▶ _GOAL OF THE EXERCISE_: In the records below, find each line that holds "r²SCAN" and return it.

▶ _TASK MATERIAL_:

☆ ☆ ☆ ☆

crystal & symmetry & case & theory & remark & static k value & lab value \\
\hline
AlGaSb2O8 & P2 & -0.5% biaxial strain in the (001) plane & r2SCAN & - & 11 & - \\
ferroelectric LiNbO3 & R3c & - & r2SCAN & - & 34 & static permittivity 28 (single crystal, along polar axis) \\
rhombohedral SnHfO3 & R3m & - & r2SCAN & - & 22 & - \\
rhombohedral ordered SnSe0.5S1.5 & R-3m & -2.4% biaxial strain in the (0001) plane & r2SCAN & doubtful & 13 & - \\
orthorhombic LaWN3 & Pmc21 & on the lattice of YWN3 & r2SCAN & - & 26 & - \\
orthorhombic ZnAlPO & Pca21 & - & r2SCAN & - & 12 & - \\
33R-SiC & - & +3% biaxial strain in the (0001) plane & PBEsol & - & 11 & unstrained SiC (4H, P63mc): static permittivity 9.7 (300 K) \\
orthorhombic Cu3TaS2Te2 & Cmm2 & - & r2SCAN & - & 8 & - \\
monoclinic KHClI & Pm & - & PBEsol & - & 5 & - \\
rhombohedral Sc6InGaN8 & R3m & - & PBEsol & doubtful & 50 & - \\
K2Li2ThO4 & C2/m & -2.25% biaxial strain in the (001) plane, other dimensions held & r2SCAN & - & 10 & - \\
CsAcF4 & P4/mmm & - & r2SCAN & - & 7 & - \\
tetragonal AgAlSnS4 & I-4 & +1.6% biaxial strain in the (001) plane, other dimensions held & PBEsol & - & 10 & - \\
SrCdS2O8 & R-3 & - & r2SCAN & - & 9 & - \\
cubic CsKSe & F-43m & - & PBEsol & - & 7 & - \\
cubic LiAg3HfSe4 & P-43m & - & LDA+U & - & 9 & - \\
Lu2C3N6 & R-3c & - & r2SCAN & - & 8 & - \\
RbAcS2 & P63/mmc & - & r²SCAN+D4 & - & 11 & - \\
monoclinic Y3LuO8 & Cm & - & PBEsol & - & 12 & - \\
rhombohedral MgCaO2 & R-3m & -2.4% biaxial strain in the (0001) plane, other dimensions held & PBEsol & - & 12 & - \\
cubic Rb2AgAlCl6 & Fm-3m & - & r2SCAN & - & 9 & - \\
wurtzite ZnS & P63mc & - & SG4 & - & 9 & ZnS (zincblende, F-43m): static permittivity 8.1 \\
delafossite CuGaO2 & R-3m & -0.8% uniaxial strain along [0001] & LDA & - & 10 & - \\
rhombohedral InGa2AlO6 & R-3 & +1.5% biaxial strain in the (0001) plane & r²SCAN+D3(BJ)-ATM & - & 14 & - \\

☆ ☆ ☆ ☆

▶ _PROBLEM SOLUTION_:
RbAcS2 & P63/mmc & - & r²SCAN+D4 & - & 11 & - \\
rhombohedral InGa2AlO6 & R-3 & +1.5% biaxial strain in the (0001) plane & r²SCAN+D3(BJ)-ATM & - & 14 & - \\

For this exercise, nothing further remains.